• Your instructions: Using the data below, copy every line that contains the word "energy".
Top of Records supplied
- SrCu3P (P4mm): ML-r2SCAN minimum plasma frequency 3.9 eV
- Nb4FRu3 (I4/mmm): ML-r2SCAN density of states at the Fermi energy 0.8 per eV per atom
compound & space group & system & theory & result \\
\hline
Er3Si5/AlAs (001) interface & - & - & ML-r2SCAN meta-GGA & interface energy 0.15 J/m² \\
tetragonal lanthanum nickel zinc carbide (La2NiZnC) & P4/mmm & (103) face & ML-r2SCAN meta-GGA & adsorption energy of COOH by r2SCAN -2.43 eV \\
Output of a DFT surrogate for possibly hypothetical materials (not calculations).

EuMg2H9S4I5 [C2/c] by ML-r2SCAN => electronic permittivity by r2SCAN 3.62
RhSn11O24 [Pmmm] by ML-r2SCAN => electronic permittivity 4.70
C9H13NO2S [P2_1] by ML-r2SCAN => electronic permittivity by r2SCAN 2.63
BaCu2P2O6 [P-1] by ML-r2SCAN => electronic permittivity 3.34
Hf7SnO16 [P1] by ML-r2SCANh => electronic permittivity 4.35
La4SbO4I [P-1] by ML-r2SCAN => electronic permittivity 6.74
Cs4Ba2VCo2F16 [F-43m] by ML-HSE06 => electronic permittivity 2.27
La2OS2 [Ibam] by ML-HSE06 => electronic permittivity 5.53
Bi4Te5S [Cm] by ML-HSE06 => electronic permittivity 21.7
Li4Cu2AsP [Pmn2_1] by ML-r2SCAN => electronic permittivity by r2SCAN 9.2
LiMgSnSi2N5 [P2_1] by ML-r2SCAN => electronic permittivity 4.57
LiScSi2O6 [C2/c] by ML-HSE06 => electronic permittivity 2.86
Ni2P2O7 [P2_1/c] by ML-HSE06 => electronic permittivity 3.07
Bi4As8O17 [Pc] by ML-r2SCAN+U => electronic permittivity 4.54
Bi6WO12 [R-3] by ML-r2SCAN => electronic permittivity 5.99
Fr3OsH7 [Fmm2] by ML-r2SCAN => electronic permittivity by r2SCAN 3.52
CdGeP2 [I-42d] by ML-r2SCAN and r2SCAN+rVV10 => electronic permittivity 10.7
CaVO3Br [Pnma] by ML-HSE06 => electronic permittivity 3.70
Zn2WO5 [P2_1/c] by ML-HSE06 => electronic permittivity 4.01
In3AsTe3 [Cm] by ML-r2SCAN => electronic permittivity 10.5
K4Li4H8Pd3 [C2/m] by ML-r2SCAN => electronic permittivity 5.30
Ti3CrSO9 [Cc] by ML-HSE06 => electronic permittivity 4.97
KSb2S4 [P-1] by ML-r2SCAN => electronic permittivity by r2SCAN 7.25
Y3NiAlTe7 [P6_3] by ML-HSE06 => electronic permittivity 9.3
Bottom of Records supplied
• Task solution:
- Nb4FRu3 (I4/mmm): ML-r2SCAN density of states at the Fermi energy 0.8 per eV per atom
Er3Si5/AlAs (001) interface & - & - & ML-r2SCAN meta-GGA & interface energy 0.15 J/m² \\
tetragonal lanthanum nickel zinc carbide (La2NiZnC) & P4/mmm & (103) face & ML-r2SCAN meta-GGA & adsorption energy of COOH by r2SCAN -2.43 eV \\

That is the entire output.